◆ Aim of the task:
Print exactly those lines that run from the beginning of the data to the line bearing "300 K) 29.9 % |", inclusive.

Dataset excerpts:
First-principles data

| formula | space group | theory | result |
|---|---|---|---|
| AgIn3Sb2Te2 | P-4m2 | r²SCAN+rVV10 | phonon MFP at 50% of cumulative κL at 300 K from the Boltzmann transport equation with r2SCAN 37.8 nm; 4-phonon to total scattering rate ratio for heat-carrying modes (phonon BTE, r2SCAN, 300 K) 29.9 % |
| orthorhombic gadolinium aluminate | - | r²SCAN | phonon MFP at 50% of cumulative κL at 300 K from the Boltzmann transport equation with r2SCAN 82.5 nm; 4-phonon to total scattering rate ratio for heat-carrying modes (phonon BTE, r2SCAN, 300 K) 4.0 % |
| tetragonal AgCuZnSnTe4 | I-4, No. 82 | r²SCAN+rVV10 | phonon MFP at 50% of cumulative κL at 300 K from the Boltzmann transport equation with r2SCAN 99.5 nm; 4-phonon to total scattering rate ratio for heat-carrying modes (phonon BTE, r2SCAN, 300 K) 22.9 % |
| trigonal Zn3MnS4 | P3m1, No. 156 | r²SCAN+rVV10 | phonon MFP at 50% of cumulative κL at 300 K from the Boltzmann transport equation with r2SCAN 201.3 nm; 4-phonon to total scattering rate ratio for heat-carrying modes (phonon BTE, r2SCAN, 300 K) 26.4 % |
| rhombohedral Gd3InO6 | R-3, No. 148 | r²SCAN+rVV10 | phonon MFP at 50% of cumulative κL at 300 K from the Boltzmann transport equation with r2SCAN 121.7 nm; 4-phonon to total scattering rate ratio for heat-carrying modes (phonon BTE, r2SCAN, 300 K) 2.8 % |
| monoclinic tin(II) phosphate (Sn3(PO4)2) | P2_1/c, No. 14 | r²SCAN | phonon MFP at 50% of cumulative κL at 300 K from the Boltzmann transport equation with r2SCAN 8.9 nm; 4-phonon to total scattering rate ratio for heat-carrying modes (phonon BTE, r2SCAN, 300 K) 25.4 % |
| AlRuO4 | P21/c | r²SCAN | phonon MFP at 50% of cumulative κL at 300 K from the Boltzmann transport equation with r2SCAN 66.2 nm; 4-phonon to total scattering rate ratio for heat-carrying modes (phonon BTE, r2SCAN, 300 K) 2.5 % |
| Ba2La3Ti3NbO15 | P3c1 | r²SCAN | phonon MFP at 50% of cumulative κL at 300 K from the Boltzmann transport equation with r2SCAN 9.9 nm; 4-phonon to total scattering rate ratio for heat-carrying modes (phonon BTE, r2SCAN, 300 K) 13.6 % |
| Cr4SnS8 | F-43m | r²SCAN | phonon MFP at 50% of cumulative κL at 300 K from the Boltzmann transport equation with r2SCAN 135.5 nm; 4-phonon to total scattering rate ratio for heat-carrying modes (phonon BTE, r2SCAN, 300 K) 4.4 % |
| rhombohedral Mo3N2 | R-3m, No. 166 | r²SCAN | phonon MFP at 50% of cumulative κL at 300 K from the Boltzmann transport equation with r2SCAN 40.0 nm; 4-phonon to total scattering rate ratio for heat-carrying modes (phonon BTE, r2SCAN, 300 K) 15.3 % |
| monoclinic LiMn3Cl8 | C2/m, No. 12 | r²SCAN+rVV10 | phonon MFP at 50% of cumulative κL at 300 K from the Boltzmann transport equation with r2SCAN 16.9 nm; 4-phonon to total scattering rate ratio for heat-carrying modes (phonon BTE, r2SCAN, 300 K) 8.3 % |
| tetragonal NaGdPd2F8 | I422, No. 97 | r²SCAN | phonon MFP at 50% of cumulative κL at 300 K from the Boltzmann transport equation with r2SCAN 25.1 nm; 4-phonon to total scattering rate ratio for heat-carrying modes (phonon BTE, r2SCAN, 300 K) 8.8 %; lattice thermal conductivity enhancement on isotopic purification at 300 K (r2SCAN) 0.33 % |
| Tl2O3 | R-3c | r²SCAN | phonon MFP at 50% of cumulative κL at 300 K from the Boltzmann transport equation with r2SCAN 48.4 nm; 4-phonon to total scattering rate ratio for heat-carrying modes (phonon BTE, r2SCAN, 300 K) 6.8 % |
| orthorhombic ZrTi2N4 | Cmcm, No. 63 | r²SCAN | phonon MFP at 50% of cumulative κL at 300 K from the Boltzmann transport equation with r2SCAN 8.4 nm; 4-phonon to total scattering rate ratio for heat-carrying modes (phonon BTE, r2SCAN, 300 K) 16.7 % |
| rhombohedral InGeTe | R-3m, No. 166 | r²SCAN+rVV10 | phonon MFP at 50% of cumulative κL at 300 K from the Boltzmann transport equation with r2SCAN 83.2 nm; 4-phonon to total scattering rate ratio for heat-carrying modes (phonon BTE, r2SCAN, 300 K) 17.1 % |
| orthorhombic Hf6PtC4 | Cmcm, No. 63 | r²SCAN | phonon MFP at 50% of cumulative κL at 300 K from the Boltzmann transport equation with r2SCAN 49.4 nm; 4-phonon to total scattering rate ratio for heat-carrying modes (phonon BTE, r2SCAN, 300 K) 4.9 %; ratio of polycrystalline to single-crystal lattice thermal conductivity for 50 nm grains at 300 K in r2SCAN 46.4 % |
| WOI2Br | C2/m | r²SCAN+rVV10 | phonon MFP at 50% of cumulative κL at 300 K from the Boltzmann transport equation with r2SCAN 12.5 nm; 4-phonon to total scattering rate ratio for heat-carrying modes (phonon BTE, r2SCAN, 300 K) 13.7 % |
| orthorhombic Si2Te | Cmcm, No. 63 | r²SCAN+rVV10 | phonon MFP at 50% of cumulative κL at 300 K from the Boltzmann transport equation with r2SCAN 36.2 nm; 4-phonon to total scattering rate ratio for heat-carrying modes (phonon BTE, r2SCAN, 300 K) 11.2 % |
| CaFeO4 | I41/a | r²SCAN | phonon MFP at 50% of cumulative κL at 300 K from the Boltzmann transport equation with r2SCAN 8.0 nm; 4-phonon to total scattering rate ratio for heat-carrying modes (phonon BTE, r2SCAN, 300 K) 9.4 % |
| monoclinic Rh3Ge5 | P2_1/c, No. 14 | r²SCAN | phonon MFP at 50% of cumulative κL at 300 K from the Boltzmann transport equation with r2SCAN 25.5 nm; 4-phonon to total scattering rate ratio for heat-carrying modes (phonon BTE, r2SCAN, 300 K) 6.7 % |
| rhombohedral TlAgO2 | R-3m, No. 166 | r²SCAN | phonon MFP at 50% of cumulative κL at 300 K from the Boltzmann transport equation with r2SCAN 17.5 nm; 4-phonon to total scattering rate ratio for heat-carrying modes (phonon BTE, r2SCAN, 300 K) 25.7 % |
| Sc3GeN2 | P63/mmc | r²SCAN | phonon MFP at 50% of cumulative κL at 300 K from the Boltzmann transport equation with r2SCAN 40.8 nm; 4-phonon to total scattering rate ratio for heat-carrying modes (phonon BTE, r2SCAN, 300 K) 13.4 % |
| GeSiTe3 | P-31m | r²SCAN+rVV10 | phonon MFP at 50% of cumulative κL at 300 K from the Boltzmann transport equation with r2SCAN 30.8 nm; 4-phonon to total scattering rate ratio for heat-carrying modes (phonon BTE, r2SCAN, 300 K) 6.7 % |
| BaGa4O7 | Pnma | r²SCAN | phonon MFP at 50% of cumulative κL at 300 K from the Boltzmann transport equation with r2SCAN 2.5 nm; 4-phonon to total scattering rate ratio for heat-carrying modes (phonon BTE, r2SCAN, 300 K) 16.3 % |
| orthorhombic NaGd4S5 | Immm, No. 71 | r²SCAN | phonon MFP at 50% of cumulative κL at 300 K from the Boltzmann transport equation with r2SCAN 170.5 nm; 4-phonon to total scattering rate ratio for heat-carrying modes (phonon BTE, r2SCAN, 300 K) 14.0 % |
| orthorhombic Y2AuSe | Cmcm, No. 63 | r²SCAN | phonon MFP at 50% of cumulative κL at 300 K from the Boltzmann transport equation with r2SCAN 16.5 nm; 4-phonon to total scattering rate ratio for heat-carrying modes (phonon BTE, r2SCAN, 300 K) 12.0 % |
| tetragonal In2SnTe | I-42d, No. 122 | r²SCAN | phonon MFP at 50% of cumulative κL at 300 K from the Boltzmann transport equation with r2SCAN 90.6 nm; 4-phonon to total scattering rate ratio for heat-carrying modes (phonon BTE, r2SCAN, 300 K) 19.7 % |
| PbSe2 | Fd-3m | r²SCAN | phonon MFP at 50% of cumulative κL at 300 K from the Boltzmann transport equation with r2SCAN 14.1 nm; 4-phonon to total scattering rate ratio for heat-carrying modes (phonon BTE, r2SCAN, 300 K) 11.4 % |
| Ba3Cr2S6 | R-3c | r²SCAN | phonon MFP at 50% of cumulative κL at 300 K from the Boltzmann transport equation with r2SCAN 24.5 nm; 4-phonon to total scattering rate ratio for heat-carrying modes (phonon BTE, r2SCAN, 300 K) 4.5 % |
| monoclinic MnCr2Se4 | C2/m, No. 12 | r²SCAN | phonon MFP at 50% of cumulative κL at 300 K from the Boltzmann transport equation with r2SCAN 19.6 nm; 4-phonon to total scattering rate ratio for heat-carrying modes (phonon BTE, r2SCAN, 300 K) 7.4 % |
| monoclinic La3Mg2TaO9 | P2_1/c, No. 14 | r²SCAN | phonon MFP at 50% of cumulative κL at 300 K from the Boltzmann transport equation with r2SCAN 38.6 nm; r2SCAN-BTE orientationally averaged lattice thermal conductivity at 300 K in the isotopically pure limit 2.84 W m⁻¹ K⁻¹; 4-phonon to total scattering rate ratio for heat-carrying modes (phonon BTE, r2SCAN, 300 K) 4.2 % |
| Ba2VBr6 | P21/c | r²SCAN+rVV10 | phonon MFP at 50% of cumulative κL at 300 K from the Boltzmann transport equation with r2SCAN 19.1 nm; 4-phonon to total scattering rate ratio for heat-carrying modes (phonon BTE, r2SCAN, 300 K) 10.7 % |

◆ Reply to the task:
First-principles data

| formula | space group | theory | result |
|---|---|---|---|
| AgIn3Sb2Te2 | P-4m2 | r²SCAN+rVV10 | phonon MFP at 50% of cumulative κL at 300 K from the Boltzmann transport equation with r2SCAN 37.8 nm; 4-phonon to total scattering rate ratio for heat-carrying modes (phonon BTE, r2SCAN, 300 K) 29.9 % |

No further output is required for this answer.